● **WHAT TO DO**:
Filter the entries for the string "exist". Copy each line that has it.

● **INFORMATION SUPPLIED**:

Segment Open

Ti4NbV7O24 [Cmm2] by ML-r²SCAN => visible light transmission (VLT) through a 10 nm film 71.1 %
compound & space group & case & functional & remark & result \\
\hline
crystalline Ti₃ScN₄ on ZrO₂ & - & - & ML-r²SCAN & a learned potential made the glass; this method failed a lab check & effective work function 3.63 eV \\
Ca2Mn4Rh3F24 & C2/m & - & ML-r²SCAN & - & electron effective mass 7.9 electron masses \\
CsDyO₂ & #141 & temperature: 300 & ML-r²SCAN & - & mean lattice thermal conductivity with one isotope of each element at 300 K by the Boltzmann equation in r2SCAN 4.5 W/(m K) \\
GaN(0001)–TiNiGa interface & - & - & ML-r2SCAN with HSE06 band edges & this method failed a lab check & electron barrier 0.55 eV \\
LaPd₄Ga₈(001) surface & #139 & - & ML-r²SCAN & - & work function 3.79 eV \\
amorphous Hf88In12 oxide & - & - & ML-r2SCAN+rVV10 & a learned potential made the glass & density 9.23 g/cm³ \\
sinoite (disilicon dinitride oxide) & - & native silicon interstitial (Siᵢ) & ML-HSE & further charges may be stable & transition level above valence band (0/-1) 4.63 eV \\
CoZnPt₂ & #136 & - & ML-HSE & - & predicted band gap 0.00 eV \\
Ta₂B₂As(101̄1) surface & #166 & - & ML-r²SCAN & - & surface energy 1.77 J/m² \\
amorphous silicon magnesium oxynitride (Si₀.₆₈Mg₀.₃₂O₀.₈₅₈N₀.₅₄₈) & - & - & ML-r²SCAN & a learned potential made the glass & predicted gap with tail states 3.33 eV \\
Ba₂Ra₃CaMn₆O₁₈ & #2 & - & ML-r2SCAN+U & - & hole mass 8.6 m_e \\
Ta3Ru on amorphous Al2O3 with 7 O/nm² between them & - & - & ML-r²SCAN & a learned potential made the glass & unrelaxed work of separation 2.24 J/m² \\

# Properties predicted by machine learning for known or invented materials (not simulated directly)

With ML-r2SCAN+rVV10, we obtain for Zr (0001) deposited on YVO4 (110) (remark: this method failed a lab check) an effective work of adhesion min(W_sep, 2γ_metal) of 2.21 J m-2.

Calculations on Y (0001) deposited on W2C (111) with ML-r2SCAN+rVV10 (remark: this method failed a lab check) yield an effective work of adhesion min(W_sep, 2γ_metal) of 2.33 J m-2.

compound	space group	theory	onset of direct absorption at 1 per μm [eV]
ErNbW₂O₈	No. 13	ML-r²SCAN shifted to the HSE06 gap	1.3
Gd₈ZnCrO₁₄	No. 10	ML-r²SCAN+rVV10 shifted to the HSE06 gap	2.7
LiMg3(CO3)4	C2	ML-r²SCAN shifted to the HSE06 gap	1.5
AgBiOTe	No. 129	ML-r²SCAN shifted to the HSE06 gap	1.1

Estimates, from a fitted model

Columns: ML-estimated Young modulus [GPa]; ML-estimated formation enthalpy [eV atom⁻¹]; ML-estimated Debye temperature θ_D [K]
HfNbTaTiCoC5: 399, -0.65, 575
MoBe$_{2}$Si$_{4}$: 291, -0.22, 723
Fe$_{2}$Sb: 84, 0.02, 257
Dy$_{2}$Br$_{3}$N: 45.1, -2.1, 180
Fe$_{0.93}$Ni$_{0.07}$: 187, 0.00, 433
LiMg2O4: 150, -2.2, 666
FeZrSb: 160, -0.59, 328
YbNi$_{0.08}$Co$_{0.92}$Sb: 114, -0.70, 249
Ni$_{0.74}$Mo$_{0.26}$: 254, -0.08, 436
B$_{3.9}$Si$_{0.1}$C: 427, -0.10, 1406
Si$_{0.99}$N$_{0.01}$: 147, -0.04, 609
Zr$_{1.11}$Ge$_{2.89}$N$_{0.86}$: 190, -0.69, 388
Cu$_{3}$Ti$_{4}$BaS$_{12}$: 85, -1.3, 332
MgSb: 58, -0.37, 248
La0.65Ho0.35: 43.4, -0.05, 153
Ti3Nb2O3N2: 323, -2.2, 576
Hf0.54Nb0.46B2: 560, -0.9, 756
Mg$_{2}$B: 105, -0.09, 585
Ir0.23Pt0.77: 230, 0.07, 263
Al$_{0.24}$In$_{0.56}$Co$_{6.32}$W$_{0.88}$: 230, -0.01, 395
GdSrKNbO5: 128, -3.2, 397
Cu$_{0.8}$Zn$_{0.2}$: 129, -0.07, 331
Ca(FO)2 [P-3m1]: 48.4, -2.4, 339
MgAl$_{6}$Sn$_{6}$: 66, -0.04, 270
Neural-network predictions for materials that may not exist (not simulated directly).

Na$_{8}$MoW$_{3}$Cl$_{20}$O$_{2}$ in No. 5 | ML-r2SCAN+U+rVV10 | formation energy from the elements: -1.6 eV/atom
CuMg30CaO32 in P4/mmm | ML-r2SCAN | formation energy from the elements: -2.9 eV/atom
Ce$_{2}$Np$_{2}$N$_{7}$ in No. 227 | ML-r2SCAN | formation energy from the elements: -1.4 eV/atom
YScGe in No. 129 | ML-r2SCAN+rVV10 | formation energy from the elements: -0.9 eV/atom
Gd2VO2Se2 in C2/m | ML-r2SCAN | formation energy from the elements: -2.7 eV/atom
Ba$_{2}$CaBr$_{6}$ in No. 5 | ML-r2SCAN | formation energy from the elements: -2.4 eV/atom
CaNb6O16 in Cm | ML-PBEsol | formation energy from the elements: -2.8 eV/atom
Hf$_{24}$Ti$_{7}$OsO$_{64}$ in No. 8 | ML-r2SCAN | formation energy from the elements: -3.6 eV/atom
At the ML-r²SCAN level, Ba$_{4}$Bi$_{2}$Te in I-42d, tetragonal shows a r2SCAN high-frequency relative permittivity of 8.9.
At the ML-r2SCAN+U and HSE06 level, ScWO$_{3}$ in Pnma, orthorhombic shows an optical permittivity ε$_{opt}$ of 6.05.
According to ML-r2SCAN+U and HSE06, ahlfeldite (NiSeO$_{3}$·2H$_{2}$O) has an optical permittivity ε$_{opt}$ of 2.96.
At the ML-r²SCAN level, LiScO$_{2}$ in Pna2$_{1}$, orthorhombic shows an optical permittivity ε$_{opt}$ of 3.32.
# Learned estimates of DFT results for materials that may not exist (not simulated directly)

With ML-r2SCAN+rVV10 with HSE06 band edges, we obtain for CoAl(110) on a fluorite-structured PbF₂(111) substrate an Ec − EF at the interface of 2.2 eV.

Segment Closed

● **EXERCISE RESPONSE**:
Neural-network predictions for materials that may not exist (not simulated directly).
# Learned estimates of DFT results for materials that may not exist (not simulated directly)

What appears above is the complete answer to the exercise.